▶ **What you should do**: Using the records below, write out again exactly the lines that begin at the line containing "With r²SCAN+rVV10, we obtain for C7H8ClNO6" and end at the line containing "Calculations on NaCl-type", and no other lines.

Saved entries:
——————

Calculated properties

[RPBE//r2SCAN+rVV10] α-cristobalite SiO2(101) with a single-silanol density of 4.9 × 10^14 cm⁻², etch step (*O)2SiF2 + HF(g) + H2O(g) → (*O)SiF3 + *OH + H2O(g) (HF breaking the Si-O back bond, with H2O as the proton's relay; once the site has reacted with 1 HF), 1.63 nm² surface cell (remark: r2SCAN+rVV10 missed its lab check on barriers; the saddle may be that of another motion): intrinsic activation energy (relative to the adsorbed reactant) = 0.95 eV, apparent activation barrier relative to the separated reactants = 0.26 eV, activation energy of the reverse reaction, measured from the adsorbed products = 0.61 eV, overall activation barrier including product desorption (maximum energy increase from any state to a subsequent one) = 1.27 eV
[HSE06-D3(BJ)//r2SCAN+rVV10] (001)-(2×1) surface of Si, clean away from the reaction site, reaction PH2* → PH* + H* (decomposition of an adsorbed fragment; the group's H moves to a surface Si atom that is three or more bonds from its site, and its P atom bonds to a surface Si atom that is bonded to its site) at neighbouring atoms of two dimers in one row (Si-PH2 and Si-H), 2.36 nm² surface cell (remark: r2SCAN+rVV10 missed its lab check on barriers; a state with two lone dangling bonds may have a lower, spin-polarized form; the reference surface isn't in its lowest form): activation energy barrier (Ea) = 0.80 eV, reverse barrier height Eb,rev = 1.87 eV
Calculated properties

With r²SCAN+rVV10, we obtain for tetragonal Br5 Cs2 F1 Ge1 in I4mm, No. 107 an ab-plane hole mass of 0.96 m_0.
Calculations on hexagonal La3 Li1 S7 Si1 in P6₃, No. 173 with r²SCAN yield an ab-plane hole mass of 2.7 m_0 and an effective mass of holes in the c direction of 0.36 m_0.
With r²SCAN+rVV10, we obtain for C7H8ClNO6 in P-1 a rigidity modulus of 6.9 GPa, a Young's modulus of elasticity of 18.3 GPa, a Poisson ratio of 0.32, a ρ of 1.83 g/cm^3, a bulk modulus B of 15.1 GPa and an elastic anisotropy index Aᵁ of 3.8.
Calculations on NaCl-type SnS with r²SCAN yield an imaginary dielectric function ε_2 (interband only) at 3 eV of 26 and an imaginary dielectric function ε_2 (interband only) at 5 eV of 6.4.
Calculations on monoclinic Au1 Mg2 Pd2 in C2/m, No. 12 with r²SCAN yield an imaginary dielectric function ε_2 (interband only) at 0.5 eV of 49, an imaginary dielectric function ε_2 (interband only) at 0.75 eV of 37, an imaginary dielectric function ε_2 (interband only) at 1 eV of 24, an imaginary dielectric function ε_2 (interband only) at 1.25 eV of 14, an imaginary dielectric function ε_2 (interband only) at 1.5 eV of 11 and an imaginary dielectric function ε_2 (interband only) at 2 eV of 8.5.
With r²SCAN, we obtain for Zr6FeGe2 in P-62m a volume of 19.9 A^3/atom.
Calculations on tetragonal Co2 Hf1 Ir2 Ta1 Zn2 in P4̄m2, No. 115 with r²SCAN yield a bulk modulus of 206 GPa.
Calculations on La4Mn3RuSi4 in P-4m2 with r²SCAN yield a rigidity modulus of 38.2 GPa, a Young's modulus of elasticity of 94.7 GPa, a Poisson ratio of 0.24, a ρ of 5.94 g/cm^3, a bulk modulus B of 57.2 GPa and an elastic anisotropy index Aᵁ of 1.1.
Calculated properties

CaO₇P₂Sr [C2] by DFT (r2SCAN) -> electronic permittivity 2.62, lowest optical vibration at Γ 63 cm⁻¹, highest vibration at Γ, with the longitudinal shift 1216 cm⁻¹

——————

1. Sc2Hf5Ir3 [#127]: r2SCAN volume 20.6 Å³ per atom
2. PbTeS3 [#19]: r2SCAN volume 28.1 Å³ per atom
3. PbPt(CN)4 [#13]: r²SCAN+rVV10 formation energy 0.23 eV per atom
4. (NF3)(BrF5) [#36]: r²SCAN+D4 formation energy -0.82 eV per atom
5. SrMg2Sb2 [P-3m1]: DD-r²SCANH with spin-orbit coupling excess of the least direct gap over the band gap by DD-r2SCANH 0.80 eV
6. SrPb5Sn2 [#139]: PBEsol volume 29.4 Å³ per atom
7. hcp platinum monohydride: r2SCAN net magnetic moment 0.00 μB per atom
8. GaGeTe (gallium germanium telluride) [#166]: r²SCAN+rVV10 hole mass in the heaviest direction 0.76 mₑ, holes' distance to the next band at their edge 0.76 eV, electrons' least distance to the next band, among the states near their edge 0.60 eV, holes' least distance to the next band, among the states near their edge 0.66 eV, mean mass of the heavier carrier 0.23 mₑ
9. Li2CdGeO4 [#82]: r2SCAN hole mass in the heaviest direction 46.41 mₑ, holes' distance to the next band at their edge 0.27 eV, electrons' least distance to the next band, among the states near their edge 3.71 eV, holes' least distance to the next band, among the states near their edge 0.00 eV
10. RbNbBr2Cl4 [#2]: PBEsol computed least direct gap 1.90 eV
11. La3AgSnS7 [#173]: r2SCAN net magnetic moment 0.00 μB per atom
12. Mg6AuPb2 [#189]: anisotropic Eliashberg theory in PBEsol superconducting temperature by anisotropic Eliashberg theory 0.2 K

——————

▶ **Task output**:
With r²SCAN+rVV10, we obtain for C7H8ClNO6 in P-1 a rigidity modulus of 6.9 GPa, a Young's modulus of elasticity of 18.3 GPa, a Poisson ratio of 0.32, a ρ of 1.83 g/cm^3, a bulk modulus B of 15.1 GPa and an elastic anisotropy index Aᵁ of 3.8.
Calculations on NaCl-type SnS with r²SCAN yield an imaginary dielectric function ε_2 (interband only) at 3 eV of 26 and an imaginary dielectric function ε_2 (interband only) at 5 eV of 6.4.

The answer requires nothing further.